* Your objective
Copy every record exactly, with nothing left out.

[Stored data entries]
{"compound": "cubic VTc2Ge", "space_group": "Fm-3m", "system": "(210)-oriented surface", "method": "r2SCAN+rVV10", "surface energy [J/m2]": 3.08}
{"compound": "Mg3Si2Se6", "space_group": "P-31c", "system": "(0001) surface", "method": "r2SCAN+rVV10", "remark": "may be polar", "surface energy [J/m2]": 0.97}
{"compound": "monoclinic AgAu2In3O6", "space_group": "C2/m", "system": "(100)-oriented surface", "method": "r2SCAN+rVV10", "surface energy [J/m2]": 0.98}
{"compound": "orthorhombic ordered Ge0.5Si0.5", "space_group": "Pnma", "system": "(010)-oriented surface", "method": "r2SCAN+rVV10", "surface energy [J/m2]": 1.40}
{"compound": "LaPt3", "space_group": "Pm-3m", "system": "(211) surface", "method": "r2SCAN meta-GGA", "surface energy [J/m2]": 1.20}
{"compound": "triclinic LiGaSiTeS3", "space_group": "P1", "system": "(100)-oriented surface", "method": "r2SCAN meta-GGA", "remark": "may be polar", "surface energy [J/m2]": 0.48}
{"compound": "Zr4W3Mo3Si2", "space_group": "P-6m2", "system": "(11-20) surface", "method": "r2SCAN meta-GGA", "surface energy [J/m2]": 2.52}
{"compound": "telluropalladinite (Pd9Te4)", "system": "(110)-oriented surface", "method": "RPBE", "surface energy [J/m2]": 0.42}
PBEsol predicts that Pt2SnBi [P-6m2] has a mean atomic volume of 21.3 A^3/atom.
r2SCAN+D4 gives AlGeS [R-3m] a net magnetization of 0.00 μB per atom.
VASP (HSE06 single points, Freysoldt) predicts that F at a three-coordinated site adjacent to Si in HfO2 (Δμ(O) = −3 eV) has a trap depth of the first electron of 0.872 eV, a first-electron optical trap depth of 2.93 eV and an E_binding of 0.433 eV.
PBE predicts that the (111) surface of C15 SrRh2 has a work function of 2.37 eV.
HSE06 gives Hf6CBr12 [R-3] a calculated energy band gap of 0.90 eV.
r²SCAN predicts that BaNbF6 [P-1] has a D_calc of 4.85 g/cc, an energy above the convex hull of competing phases of 33 meV per atom and an E_coh per atom of 5.39 eV atom⁻¹.
VASP (PBEsol with hybrid band edges) gives Cu2O, doped with 10^16 cm⁻³ N, grown at 1100 °C with anion share 0.55 and 10^0 bar of hydrogen, annealed at 600 °C (remark: hydrogen from H2 or its compound with the anion, whichever gives it the lower chemical potential) a log₁₀(compensating charge density/cm⁻³) of 19.68, a log₁₀(solubility/cm⁻³) of 15.88 and a dopant supersaturation of 0.0319 eV.
r²SCAN predicts that K3GaO3 [C2/m] has a mean atomic volume of 17.7 A^3/atom.
HSE06 with charge correction, band edges from PBE+U shifted to HSE06 predicts that Ca in 100 nm of Ga21In15N36, doped to 3e16 cm⁻³ has a defect level position above Ev of 0.4775 eV.
r²SCAN gives CaMgS2 [Fd-3m] a formation energy per atom of -2.04 eV atom⁻¹.
r2SCAN+rVV10 gives Cu3I2Cl [P21/c] a mean atomic volume of 24.1 A^3/atom.
r2SCAN+rVV10 gives BiScGeTe4 [P2_1/m] an exfoliation energy (E_exf) of 28.9 meV Å⁻² and an exfoliation energy without dispersion correction of 13.1 meV Å⁻².
optB86b-vdW gives TaTeSe4 [Cmc2_1] a net magnetization of 0.00 μB per atom.
PBEsol predicts that a 2:1 mixed CH3/CN monolayer on +1% strained Si(111) has a grafting energy (ΔE_graft) of 0.112 eV per site.
r²SCAN gives TaCo2Ni [Ama2] a formation energy per atom of -0.18 eV atom⁻¹.
PBEsol predicts that Pt2PbSn [P-6m2] has a formation energy per atom of -0.38 eV atom⁻¹.
r2SCAN+rVV10 gives ZnPdF6 [R-3] a D_calc of 5.08 g/cc, an energy above the convex hull of competing phases of -80 meV per atom and an E_coh per atom of 3.36 eV atom⁻¹. Experimentally, it has a density of 4.9 g/cm³ (LiSbF6 type, X-ray).
r²SCAN predicts that PrNiSi [I4_1md] has a mean atomic volume of 19.8 A^3/atom.
r2SCAN+rVV10 gives ordered ZnTe0.2Se0.8 [I-4] a net magnetization of 0.00 μB per atom.
r2SCAN+rVV10 gives BaCaSb [I4/mmm] a mean atomic volume of 37.2 A^3/atom.
r²SCAN predicts that wurtzite AlP [P63mc] has a clamped-ion permittivity ε∞ computed with the r2SCAN functional of 7.37. As measured, AlP (cubic, F-43m) has an electronic permittivity of 7.6.
r²SCAN gives LiNbO3-type ZnSnO3 [R3c] a net magnetization of 0.00 μB per atom.
r²SCAN predicts that the (0001) surface of AcGaGe [P6/mmm] has a specific surface energy of 1.29 J m-2.
VASP (PBEsol) predicts that zinc-doped GaSb with a dopant concentration of 10^19.52 cm⁻³, grown at 650 °C and anion share 0.5 has a log10 of the hole concentration in cm⁻³ of 19.64, an acceptor energy level of 0.0105 eV, a log₁₀(compensating charge density/cm⁻³) of 14.69, a log₁₀(solubility/cm⁻³) of 20.66 and a dopant supersaturation of -0.607 eV.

Computed values

- Co₇Pt (space group #225), (331) facet: r2SCAN meta-GGA surface energy γ 2.40 J m-2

At the RPBE on rescaled PBEsol geometries level, the [011]-oriented step edge on the (100) face of iridium (Ir) in Fm-3m, #225 (unreconstructed, monatomic step, from vicinal (3 -1 1), terrace width 4.1 Å) (remark: such dipoles came out smaller than the few measured ones) shows a step-induced dipole moment μ per edge repeat (μ > 0 lowers the work function) of 0.098 D.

* Answer box
{"compound": "cubic VTc2Ge", "space_group": "Fm-3m", "system": "(210)-oriented surface", "method": "r2SCAN+rVV10", "surface energy [J/m2]": 3.08}
{"compound": "Mg3Si2Se6", "space_group": "P-31c", "system": "(0001) surface", "method": "r2SCAN+rVV10", "remark": "may be polar", "surface energy [J/m2]": 0.97}
{"compound": "monoclinic AgAu2In3O6", "space_group": "C2/m", "system": "(100)-oriented surface", "method": "r2SCAN+rVV10", "surface energy [J/m2]": 0.98}
{"compound": "orthorhombic ordered Ge0.5Si0.5", "space_group": "Pnma", "system": "(010)-oriented surface", "method": "r2SCAN+rVV10", "surface energy [J/m2]": 1.40}
{"compound": "LaPt3", "space_group": "Pm-3m", "system": "(211) surface", "method": "r2SCAN meta-GGA", "surface energy [J/m2]": 1.20}
{"compound": "triclinic LiGaSiTeS3", "space_group": "P1", "system": "(100)-oriented surface", "method": "r2SCAN meta-GGA", "remark": "may be polar", "surface energy [J/m2]": 0.48}
{"compound": "Zr4W3Mo3Si2", "space_group": "P-6m2", "system": "(11-20) surface", "method": "r2SCAN meta-GGA", "surface energy [J/m2]": 2.52}
{"compound": "telluropalladinite (Pd9Te4)", "system": "(110)-oriented surface", "method": "RPBE", "surface energy [J/m2]": 0.42}
PBEsol predicts that Pt2SnBi [P-6m2] has a mean atomic volume of 21.3 A^3/atom.
r2SCAN+D4 gives AlGeS [R-3m] a net magnetization of 0.00 μB per atom.
VASP (HSE06 single points, Freysoldt) predicts that F at a three-coordinated site adjacent to Si in HfO2 (Δμ(O) = −3 eV) has a trap depth of the first electron of 0.872 eV, a first-electron optical trap depth of 2.93 eV and an E_binding of 0.433 eV.
PBE predicts that the (111) surface of C15 SrRh2 has a work function of 2.37 eV.
HSE06 gives Hf6CBr12 [R-3] a calculated energy band gap of 0.90 eV.
r²SCAN predicts that BaNbF6 [P-1] has a D_calc of 4.85 g/cc, an energy above the convex hull of competing phases of 33 meV per atom and an E_coh per atom of 5.39 eV atom⁻¹.
VASP (PBEsol with hybrid band edges) gives Cu2O, doped with 10^16 cm⁻³ N, grown at 1100 °C with anion share 0.55 and 10^0 bar of hydrogen, annealed at 600 °C (remark: hydrogen from H2 or its compound with the anion, whichever gives it the lower chemical potential) a log₁₀(compensating charge density/cm⁻³) of 19.68, a log₁₀(solubility/cm⁻³) of 15.88 and a dopant supersaturation of 0.0319 eV.
r²SCAN predicts that K3GaO3 [C2/m] has a mean atomic volume of 17.7 A^3/atom.
HSE06 with charge correction, band edges from PBE+U shifted to HSE06 predicts that Ca in 100 nm of Ga21In15N36, doped to 3e16 cm⁻³ has a defect level position above Ev of 0.4775 eV.
r²SCAN gives CaMgS2 [Fd-3m] a formation energy per atom of -2.04 eV atom⁻¹.
r2SCAN+rVV10 gives Cu3I2Cl [P21/c] a mean atomic volume of 24.1 A^3/atom.
r2SCAN+rVV10 gives BiScGeTe4 [P2_1/m] an exfoliation energy (E_exf) of 28.9 meV Å⁻² and an exfoliation energy without dispersion correction of 13.1 meV Å⁻².
optB86b-vdW gives TaTeSe4 [Cmc2_1] a net magnetization of 0.00 μB per atom.
PBEsol predicts that a 2:1 mixed CH3/CN monolayer on +1% strained Si(111) has a grafting energy (ΔE_graft) of 0.112 eV per site.
r²SCAN gives TaCo2Ni [Ama2] a formation energy per atom of -0.18 eV atom⁻¹.
PBEsol predicts that Pt2PbSn [P-6m2] has a formation energy per atom of -0.38 eV atom⁻¹.
r2SCAN+rVV10 gives ZnPdF6 [R-3] a D_calc of 5.08 g/cc, an energy above the convex hull of competing phases of -80 meV per atom and an E_coh per atom of 3.36 eV atom⁻¹. Experimentally, it has a density of 4.9 g/cm³ (LiSbF6 type, X-ray).
r²SCAN predicts that PrNiSi [I4_1md] has a mean atomic volume of 19.8 A^3/atom.
r2SCAN+rVV10 gives ordered ZnTe0.2Se0.8 [I-4] a net magnetization of 0.00 μB per atom.
r2SCAN+rVV10 gives BaCaSb [I4/mmm] a mean atomic volume of 37.2 A^3/atom.
r²SCAN predicts that wurtzite AlP [P63mc] has a clamped-ion permittivity ε∞ computed with the r2SCAN functional of 7.37. As measured, AlP (cubic, F-43m) has an electronic permittivity of 7.6.
r²SCAN gives LiNbO3-type ZnSnO3 [R3c] a net magnetization of 0.00 μB per atom.
r²SCAN predicts that the (0001) surface of AcGaGe [P6/mmm] has a specific surface energy of 1.29 J m-2.
VASP (PBEsol) predicts that zinc-doped GaSb with a dopant concentration of 10^19.52 cm⁻³, grown at 650 °C and anion share 0.5 has a log10 of the hole concentration in cm⁻³ of 19.64, an acceptor energy level of 0.0105 eV, a log₁₀(compensating charge density/cm⁻³) of 14.69, a log₁₀(solubility/cm⁻³) of 20.66 and a dopant supersaturation of -0.607 eV.

Computed values

- Co₇Pt (space group #225), (331) facet: r2SCAN meta-GGA surface energy γ 2.40 J m-2

At the RPBE on rescaled PBEsol geometries level, the [011]-oriented step edge on the (100) face of iridium (Ir) in Fm-3m, #225 (unreconstructed, monatomic step, from vicinal (3 -1 1), terrace width 4.1 Å) (remark: such dipoles came out smaller than the few measured ones) shows a step-induced dipole moment μ per edge repeat (μ > 0 lowers the work function) of 0.098 D.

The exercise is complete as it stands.